▶ Exercise details: Reproduce each record exactly, leaving nothing out.

[Data items]
++++++++

First-principles data

Formula  Symmetry  System  Theory  Result
TaMoCo6  P-6m2  on the lattice of TaMoRh6  LDA (VWN)  density of states N(E) averaged over approximately EF ± 0.2 eV 1.115 states/eV per atom; spin polarisation near the Fermi level -45.69 %; maximum local spin moment 0.653 Bohr magnetons
V4N2AsSb  P-6m2, no. 187  same cell size and shape as Ti4N2AsSb  LAK  density of states N(E) averaged over approximately EF ± 0.2 eV 0.981 states/eV per atom
VRe  Pm-3m, no. 221  -  GW (G0W0@PBE)  density of states N(E) averaged over approximately EF ± 0.2 eV 0.378 states/eV per atom; mean carrier speed at the Fermi energy 4.550 10⁵ m/s
ZnCuAg4  C2/m, no. 12  -  DFT (PBEsol)  density of states N(E) averaged over approximately EF ± 0.2 eV 0.269 states/eV per atom
V5Au  Cmmm, no. 65  -  DFT (LDA)  density of states N(E) averaged over approximately EF ± 0.2 eV 0.964 states/eV per atom
Zr3Mg2  R-3m  on the lattice of Ti3Mg2  DFT (LDA)  density of states N(E) averaged over approximately EF ± 0.2 eV 1.120 states/eV per atom
TiNiSi4  R-3m, no. 166  -  DFT (r2SCAN)  density of states N(E) averaged over approximately EF ± 0.2 eV 0.325 states/eV per atom; direction-averaged Drude plasma frequency 3.255 eV; direction-averaged resistivity scaling figure of merit (ρ0λ) 21.66 10⁻¹⁶ Ω m²; in-plane ρλ product 24.25 10⁻¹⁶ Ω m²
WMoPtAl  F-43m  -  DFT (r2SCAN)  density of states N(E) averaged over approximately EF ± 0.2 eV 0.706 states/eV per atom; mean carrier speed at the Fermi energy 3.699 10⁵ m/s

DFT results

GdTlSe2 in R-3m, (11-20) surface, 4.1 Å thick layer by DFT-HSE06 → maximum local spin moment 6.892 Bohr magnetons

++++++++

▶ Answer for this exercise:
First-principles data

Formula  Symmetry  System  Theory  Result
TaMoCo6  P-6m2  on the lattice of TaMoRh6  LDA (VWN)  density of states N(E) averaged over approximately EF ± 0.2 eV 1.115 states/eV per atom; spin polarisation near the Fermi level -45.69 %; maximum local spin moment 0.653 Bohr magnetons
V4N2AsSb  P-6m2, no. 187  same cell size and shape as Ti4N2AsSb  LAK  density of states N(E) averaged over approximately EF ± 0.2 eV 0.981 states/eV per atom
VRe  Pm-3m, no. 221  -  GW (G0W0@PBE)  density of states N(E) averaged over approximately EF ± 0.2 eV 0.378 states/eV per atom; mean carrier speed at the Fermi energy 4.550 10⁵ m/s
ZnCuAg4  C2/m, no. 12  -  DFT (PBEsol)  density of states N(E) averaged over approximately EF ± 0.2 eV 0.269 states/eV per atom
V5Au  Cmmm, no. 65  -  DFT (LDA)  density of states N(E) averaged over approximately EF ± 0.2 eV 0.964 states/eV per atom
Zr3Mg2  R-3m  on the lattice of Ti3Mg2  DFT (LDA)  density of states N(E) averaged over approximately EF ± 0.2 eV 1.120 states/eV per atom
TiNiSi4  R-3m, no. 166  -  DFT (r2SCAN)  density of states N(E) averaged over approximately EF ± 0.2 eV 0.325 states/eV per atom; direction-averaged Drude plasma frequency 3.255 eV; direction-averaged resistivity scaling figure of merit (ρ0λ) 21.66 10⁻¹⁶ Ω m²; in-plane ρλ product 24.25 10⁻¹⁶ Ω m²
WMoPtAl  F-43m  -  DFT (r2SCAN)  density of states N(E) averaged over approximately EF ± 0.2 eV 0.706 states/eV per atom; mean carrier speed at the Fermi energy 3.699 10⁵ m/s

DFT results

GdTlSe2 in R-3m, (11-20) surface, 4.1 Å thick layer by DFT-HSE06 → maximum local spin moment 6.892 Bohr magnetons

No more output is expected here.